Work item:
Set out exactly every line of the entries below, starting at the line that holds "BeSnSb2; I-42d; temperature: 300, mass" and stopping after the line that holds "AgCuCdSiSe4; #82; -;".

Records for the task:

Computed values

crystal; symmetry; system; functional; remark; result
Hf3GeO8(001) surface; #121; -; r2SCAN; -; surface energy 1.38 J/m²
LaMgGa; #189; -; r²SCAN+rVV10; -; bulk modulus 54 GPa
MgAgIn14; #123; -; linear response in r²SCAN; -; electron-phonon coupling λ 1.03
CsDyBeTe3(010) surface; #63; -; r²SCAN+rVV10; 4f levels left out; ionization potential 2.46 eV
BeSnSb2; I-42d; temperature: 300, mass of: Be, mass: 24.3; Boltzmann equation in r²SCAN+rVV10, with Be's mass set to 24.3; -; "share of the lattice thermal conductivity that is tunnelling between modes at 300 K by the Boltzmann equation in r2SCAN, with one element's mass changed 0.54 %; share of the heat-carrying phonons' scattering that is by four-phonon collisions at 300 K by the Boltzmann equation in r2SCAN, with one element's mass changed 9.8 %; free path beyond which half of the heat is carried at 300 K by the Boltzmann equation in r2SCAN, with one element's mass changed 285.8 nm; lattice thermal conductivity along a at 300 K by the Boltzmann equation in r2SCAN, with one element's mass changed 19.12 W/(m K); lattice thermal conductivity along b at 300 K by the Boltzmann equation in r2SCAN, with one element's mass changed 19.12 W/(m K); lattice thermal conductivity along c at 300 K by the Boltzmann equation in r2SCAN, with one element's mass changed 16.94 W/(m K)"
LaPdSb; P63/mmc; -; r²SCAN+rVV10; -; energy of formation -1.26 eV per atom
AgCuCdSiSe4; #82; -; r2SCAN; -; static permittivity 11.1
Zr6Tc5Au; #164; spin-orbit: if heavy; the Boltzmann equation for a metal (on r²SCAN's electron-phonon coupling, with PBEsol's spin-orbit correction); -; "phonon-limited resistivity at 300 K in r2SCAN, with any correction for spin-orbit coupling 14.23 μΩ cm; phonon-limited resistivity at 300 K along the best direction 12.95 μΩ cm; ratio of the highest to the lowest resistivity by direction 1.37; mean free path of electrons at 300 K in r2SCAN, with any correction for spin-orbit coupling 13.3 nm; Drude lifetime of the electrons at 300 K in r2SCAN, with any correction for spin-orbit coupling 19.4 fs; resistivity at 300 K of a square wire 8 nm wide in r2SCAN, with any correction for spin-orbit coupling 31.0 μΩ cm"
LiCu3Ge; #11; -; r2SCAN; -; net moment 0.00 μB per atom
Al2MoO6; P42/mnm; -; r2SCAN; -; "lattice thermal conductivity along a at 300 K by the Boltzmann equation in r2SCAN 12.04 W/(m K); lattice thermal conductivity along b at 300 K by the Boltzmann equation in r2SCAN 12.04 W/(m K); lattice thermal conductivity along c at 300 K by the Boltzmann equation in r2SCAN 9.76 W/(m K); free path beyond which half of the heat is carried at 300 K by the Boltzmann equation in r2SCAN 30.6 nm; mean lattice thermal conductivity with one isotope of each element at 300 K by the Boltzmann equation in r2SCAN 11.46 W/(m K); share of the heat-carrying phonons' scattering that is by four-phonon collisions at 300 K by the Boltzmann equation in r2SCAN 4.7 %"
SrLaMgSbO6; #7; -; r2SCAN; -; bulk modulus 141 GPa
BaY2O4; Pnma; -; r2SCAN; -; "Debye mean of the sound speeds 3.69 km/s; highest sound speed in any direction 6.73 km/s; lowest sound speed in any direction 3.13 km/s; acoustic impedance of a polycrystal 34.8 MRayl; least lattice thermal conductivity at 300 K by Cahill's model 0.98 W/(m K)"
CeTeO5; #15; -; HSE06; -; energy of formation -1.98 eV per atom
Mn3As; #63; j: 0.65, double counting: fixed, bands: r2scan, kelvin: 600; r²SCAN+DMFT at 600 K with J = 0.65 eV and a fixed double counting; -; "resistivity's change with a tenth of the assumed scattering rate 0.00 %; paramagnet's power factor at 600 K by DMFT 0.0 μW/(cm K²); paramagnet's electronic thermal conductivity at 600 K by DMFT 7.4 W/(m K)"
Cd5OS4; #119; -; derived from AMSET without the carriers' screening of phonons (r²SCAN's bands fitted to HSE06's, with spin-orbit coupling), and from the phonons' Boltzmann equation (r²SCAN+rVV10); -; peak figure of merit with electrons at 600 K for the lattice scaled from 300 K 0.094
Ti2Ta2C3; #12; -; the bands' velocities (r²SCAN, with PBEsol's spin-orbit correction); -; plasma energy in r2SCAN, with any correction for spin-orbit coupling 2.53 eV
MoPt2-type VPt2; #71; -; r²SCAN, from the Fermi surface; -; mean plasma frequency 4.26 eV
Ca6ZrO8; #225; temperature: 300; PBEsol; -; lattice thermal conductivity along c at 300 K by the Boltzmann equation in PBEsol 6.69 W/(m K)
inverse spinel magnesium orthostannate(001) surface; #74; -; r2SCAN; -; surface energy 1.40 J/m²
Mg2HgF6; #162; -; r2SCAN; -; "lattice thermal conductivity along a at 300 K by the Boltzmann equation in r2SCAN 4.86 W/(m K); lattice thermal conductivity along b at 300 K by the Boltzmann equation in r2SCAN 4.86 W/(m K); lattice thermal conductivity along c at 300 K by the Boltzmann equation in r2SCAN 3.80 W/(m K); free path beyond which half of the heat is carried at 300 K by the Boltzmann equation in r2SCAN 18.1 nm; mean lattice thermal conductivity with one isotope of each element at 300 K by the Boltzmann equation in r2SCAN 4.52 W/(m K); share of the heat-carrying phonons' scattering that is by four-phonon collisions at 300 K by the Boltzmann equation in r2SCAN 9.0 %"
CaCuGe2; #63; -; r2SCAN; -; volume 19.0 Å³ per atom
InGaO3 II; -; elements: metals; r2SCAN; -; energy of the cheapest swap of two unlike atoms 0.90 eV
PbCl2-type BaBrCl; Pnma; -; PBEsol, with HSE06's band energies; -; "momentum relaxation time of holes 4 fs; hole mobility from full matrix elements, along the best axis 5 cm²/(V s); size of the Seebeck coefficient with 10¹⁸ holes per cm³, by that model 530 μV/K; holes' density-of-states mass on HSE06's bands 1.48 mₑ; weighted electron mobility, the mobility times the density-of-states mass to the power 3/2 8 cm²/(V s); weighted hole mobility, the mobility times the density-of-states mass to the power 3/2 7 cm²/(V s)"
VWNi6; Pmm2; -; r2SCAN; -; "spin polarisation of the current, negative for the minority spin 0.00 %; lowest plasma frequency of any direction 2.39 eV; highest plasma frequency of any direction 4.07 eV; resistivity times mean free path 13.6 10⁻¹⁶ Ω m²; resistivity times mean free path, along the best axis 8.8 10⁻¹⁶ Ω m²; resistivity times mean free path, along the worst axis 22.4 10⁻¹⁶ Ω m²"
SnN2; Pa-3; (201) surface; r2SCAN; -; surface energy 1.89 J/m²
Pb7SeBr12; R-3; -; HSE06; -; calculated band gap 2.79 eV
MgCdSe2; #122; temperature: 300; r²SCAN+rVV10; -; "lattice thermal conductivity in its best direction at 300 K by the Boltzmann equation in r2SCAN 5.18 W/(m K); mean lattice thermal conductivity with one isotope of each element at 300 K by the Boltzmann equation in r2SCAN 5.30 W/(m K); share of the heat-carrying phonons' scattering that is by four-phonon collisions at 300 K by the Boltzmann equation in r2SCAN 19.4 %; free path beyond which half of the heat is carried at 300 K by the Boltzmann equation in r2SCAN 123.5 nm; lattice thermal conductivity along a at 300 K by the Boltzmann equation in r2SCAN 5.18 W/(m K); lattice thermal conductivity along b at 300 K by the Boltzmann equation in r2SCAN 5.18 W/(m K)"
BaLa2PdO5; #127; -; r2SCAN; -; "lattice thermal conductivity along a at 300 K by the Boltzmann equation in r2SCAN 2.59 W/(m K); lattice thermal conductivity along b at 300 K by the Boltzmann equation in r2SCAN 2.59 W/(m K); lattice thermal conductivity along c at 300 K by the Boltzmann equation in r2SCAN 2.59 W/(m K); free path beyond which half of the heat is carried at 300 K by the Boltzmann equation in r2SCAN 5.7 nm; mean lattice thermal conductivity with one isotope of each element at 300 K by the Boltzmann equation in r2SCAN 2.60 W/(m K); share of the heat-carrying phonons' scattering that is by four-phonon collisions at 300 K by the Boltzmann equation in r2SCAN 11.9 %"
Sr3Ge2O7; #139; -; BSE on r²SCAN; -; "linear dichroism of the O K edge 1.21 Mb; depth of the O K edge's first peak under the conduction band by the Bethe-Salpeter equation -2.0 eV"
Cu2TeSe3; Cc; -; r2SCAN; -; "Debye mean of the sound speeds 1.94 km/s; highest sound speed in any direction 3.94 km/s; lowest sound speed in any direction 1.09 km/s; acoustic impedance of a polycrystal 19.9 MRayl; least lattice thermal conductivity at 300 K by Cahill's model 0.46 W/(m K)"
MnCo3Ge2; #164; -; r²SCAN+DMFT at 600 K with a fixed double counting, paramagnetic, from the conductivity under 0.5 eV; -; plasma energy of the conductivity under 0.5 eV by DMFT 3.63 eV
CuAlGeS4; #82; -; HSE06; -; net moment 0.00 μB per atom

Written solution:
BeSnSb2; I-42d; temperature: 300, mass of: Be, mass: 24.3; Boltzmann equation in r²SCAN+rVV10, with Be's mass set to 24.3; -; "share of the lattice thermal conductivity that is tunnelling between modes at 300 K by the Boltzmann equation in r2SCAN, with one element's mass changed 0.54 %; share of the heat-carrying phonons' scattering that is by four-phonon collisions at 300 K by the Boltzmann equation in r2SCAN, with one element's mass changed 9.8 %; free path beyond which half of the heat is carried at 300 K by the Boltzmann equation in r2SCAN, with one element's mass changed 285.8 nm; lattice thermal conductivity along a at 300 K by the Boltzmann equation in r2SCAN, with one element's mass changed 19.12 W/(m K); lattice thermal conductivity along b at 300 K by the Boltzmann equation in r2SCAN, with one element's mass changed 19.12 W/(m K); lattice thermal conductivity along c at 300 K by the Boltzmann equation in r2SCAN, with one element's mass changed 16.94 W/(m K)"
LaPdSb; P63/mmc; -; r²SCAN+rVV10; -; energy of formation -1.26 eV per atom
AgCuCdSiSe4; #82; -; r2SCAN; -; static permittivity 11.1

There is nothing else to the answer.